Copy each line of the data below with the word "atom".

INPUT FOR THIS TASK:
>>>>>

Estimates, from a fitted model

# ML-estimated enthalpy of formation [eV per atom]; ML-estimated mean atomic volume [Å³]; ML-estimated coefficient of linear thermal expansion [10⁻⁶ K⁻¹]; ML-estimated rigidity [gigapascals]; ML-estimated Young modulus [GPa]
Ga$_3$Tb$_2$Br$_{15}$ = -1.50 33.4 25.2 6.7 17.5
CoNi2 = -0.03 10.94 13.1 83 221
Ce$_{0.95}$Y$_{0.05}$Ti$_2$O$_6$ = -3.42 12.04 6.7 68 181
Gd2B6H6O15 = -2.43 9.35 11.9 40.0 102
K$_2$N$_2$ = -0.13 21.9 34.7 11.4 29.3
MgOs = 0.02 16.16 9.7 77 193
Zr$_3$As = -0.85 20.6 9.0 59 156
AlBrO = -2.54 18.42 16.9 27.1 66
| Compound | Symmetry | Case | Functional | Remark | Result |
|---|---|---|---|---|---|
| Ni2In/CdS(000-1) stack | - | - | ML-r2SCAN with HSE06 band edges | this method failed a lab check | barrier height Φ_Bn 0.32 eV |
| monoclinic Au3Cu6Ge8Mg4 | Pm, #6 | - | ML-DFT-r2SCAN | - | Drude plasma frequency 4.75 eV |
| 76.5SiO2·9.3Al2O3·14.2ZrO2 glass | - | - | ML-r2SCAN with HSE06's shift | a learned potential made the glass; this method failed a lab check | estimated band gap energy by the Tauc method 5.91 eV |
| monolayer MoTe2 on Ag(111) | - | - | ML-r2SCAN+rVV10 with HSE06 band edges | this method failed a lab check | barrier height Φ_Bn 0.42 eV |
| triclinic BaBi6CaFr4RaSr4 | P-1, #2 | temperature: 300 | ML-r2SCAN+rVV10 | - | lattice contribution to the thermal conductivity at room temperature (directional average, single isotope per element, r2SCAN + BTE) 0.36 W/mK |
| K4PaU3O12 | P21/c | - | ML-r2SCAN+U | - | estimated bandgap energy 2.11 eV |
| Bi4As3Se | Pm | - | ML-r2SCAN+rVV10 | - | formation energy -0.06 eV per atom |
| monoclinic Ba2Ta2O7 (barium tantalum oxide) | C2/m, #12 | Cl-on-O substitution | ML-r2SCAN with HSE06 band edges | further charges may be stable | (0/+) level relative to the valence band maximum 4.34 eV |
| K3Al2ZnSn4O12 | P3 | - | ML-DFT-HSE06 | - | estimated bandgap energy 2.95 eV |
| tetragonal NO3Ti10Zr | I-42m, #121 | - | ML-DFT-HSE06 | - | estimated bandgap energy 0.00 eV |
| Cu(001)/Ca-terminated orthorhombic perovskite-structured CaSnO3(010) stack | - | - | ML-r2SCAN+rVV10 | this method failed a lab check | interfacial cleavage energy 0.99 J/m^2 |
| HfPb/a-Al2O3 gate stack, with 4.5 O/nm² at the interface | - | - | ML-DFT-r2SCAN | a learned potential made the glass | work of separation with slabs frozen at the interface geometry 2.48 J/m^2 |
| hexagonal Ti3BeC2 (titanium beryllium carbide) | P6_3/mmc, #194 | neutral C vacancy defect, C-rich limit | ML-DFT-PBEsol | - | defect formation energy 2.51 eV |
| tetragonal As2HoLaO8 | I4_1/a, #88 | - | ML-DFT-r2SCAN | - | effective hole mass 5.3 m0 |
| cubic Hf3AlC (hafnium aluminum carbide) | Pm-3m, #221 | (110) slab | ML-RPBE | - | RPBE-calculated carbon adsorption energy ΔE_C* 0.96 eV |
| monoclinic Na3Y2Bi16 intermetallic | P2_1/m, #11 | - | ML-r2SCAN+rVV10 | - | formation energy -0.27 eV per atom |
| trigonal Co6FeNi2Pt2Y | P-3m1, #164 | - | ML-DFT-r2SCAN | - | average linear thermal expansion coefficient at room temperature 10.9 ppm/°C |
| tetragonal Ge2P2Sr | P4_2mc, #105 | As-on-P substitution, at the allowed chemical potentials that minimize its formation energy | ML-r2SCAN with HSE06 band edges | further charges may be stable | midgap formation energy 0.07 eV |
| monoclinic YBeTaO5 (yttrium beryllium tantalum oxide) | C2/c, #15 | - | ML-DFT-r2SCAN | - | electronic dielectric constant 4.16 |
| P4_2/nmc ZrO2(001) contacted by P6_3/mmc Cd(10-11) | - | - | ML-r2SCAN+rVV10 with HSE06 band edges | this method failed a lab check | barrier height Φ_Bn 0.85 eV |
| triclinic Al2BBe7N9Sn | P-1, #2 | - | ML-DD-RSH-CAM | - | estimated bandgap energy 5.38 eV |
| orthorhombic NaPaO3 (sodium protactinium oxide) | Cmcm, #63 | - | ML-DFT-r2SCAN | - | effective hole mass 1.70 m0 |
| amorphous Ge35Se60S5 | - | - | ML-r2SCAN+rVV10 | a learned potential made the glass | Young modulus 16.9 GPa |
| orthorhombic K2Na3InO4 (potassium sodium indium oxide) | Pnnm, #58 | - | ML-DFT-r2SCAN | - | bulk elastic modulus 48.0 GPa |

<<<<<

THE ANSWER:
# ML-estimated enthalpy of formation [eV per atom]; ML-estimated mean atomic volume [Å³]; ML-estimated coefficient of linear thermal expansion [10⁻⁶ K⁻¹]; ML-estimated rigidity [gigapascals]; ML-estimated Young modulus [GPa]
| Bi4As3Se | Pm | - | ML-r2SCAN+rVV10 | - | formation energy -0.06 eV per atom |
| monoclinic Na3Y2Bi16 intermetallic | P2_1/m, #11 | - | ML-r2SCAN+rVV10 | - | formation energy -0.27 eV per atom |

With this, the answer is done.